Please repeat the records exactly from their first line, finishing at the line containing "Co2P3O10 [No. 4], element: Li" and including it.

(Collected data)

* * * * * * * * *

First-principles data

Co2P3O10 [No. 4], element: Li / r²SCAN+U / mean binding energy of Li in the voids: 4.93 eV per atom / mean voltage on filling with Li: 4.93 V / swelling on filling with Li: 1.7 % / energy above rivals once filled with Li: -4 meV per atom / mean voltage of filling it with Li: 4.93 V
nickel(II) chromate [No. 63], element: Li / r²SCAN+U / avg. E_bind of interstitial Li: 3.00 eV atom⁻¹ / average lithium insertion voltage: 3.00 V / volume increase of the Li-filled structure relative to the unfilled host: 3.8 % / inserted Li per f.u.: 1 / energy above competing phases after full Li insertion: 70 meV atom⁻¹
CaMn(BO3)2 [No. 148], element: Li / r²SCAN+U / mean binding energy of Li in the voids: 2.86 eV per atom / mean voltage on filling with Li: 2.86 V / swelling on filling with Li: 13.4 % / energy above rivals once filled with Li: 37 meV per atom / mean voltage of filling it with Li: 2.86 V
CaCoF6 [No. 148], element: Li / r²SCAN+U / avg. E_bind of interstitial Li: 5.88 eV atom⁻¹ / average lithium insertion voltage: 5.88 V / volume increase of the Li-filled structure relative to the unfilled host: 10.5 % / inserted Li per f.u.: 1 / energy above competing phases after full Li insertion: 40 meV atom⁻¹
manganese(IV) oxide [No. 58], element: Li / r²SCAN+U / avg. E_bind of interstitial Li: 3.43 eV atom⁻¹ / average lithium insertion voltage: 3.43 V / volume increase of the Li-filled structure relative to the unfilled host: 7.2 % / inserted Li per f.u.: 0.33 / energy above competing phases after full Li insertion: 26 meV atom⁻¹
CuNiO(PO4) [No. 12], element: Li / r2SCAN / avg. E_bind of interstitial Li: 3.50 eV atom⁻¹ / average lithium insertion voltage: 3.50 V / volume increase of the Li-filled structure relative to the unfilled host: 2.5 % / inserted Li per f.u.: 0.5 / energy above competing phases after full Li insertion: 65 meV atom⁻¹
YCoGa5 [No. 123], element: Li / r2SCAN / avg. E_bind of interstitial Li: -0.02 eV atom⁻¹ / average lithium insertion voltage: -0.02 V / volume increase of the Li-filled structure relative to the unfilled host: 20.7 % / inserted Li per f.u.: 2 / energy above competing phases after full Li insertion: 123 meV atom⁻¹
MgNiCo3O8 [No. 160], element: Li / r²SCAN+U / mean binding energy of Li in the voids: 4.90 eV per atom / mean voltage on filling with Li: 4.90 V / swelling on filling with Li: 0.6 % / energy above rivals once filled with Li: 2 meV per atom / mean voltage of filling it with Li: 4.90 V
NaCrTi3O8 [Cm], element: Li / r²SCAN+U / avg. E_bind of interstitial Li: 1.28 eV atom⁻¹ / average lithium insertion voltage: 1.28 V / volume increase of the Li-filled structure relative to the unfilled host: 2.8 % / inserted Li per f.u.: 1 / energy above competing phases after full Li insertion: 41 meV atom⁻¹
MgMn2Cr2O8 [No. 44], element: Li / r²SCAN+U / mean binding energy of Li in the voids: 3.80 eV per atom / mean voltage on filling with Li: 3.80 V / swelling on filling with Li: 2.0 % / energy above rivals once filled with Li: 10 meV per atom / mean voltage of filling it with Li: 3.80 V
LiTi2V2O6 [No. 12], element: Li / HSE06 / mean binding energy of Li in the voids: 1.52 eV per atom / mean voltage on filling with Li: 1.52 V / swelling on filling with Li: 3.0 % / calculated band gap once filled with Li: 2.16 eV / largest strain on filling it with Li: 1.7 % / mean voltage of filling it with Li: 1.52 V
ZnCrF6 [No. 148], element: Li / r²SCAN+U / avg. E_bind of interstitial Li: 5.18 eV atom⁻¹ / average lithium insertion voltage: 5.18 V / volume increase of the Li-filled structure relative to the unfilled host: 5.7 % / inserted Li per f.u.: 1 / energy above competing phases after full Li insertion: 22 meV atom⁻¹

* * * * * * * * *

Reply to the task:
First-principles data

Co2P3O10 [No. 4], element: Li / r²SCAN+U / mean binding energy of Li in the voids: 4.93 eV per atom / mean voltage on filling with Li: 4.93 V / swelling on filling with Li: 1.7 % / energy above rivals once filled with Li: -4 meV per atom / mean voltage of filling it with Li: 4.93 V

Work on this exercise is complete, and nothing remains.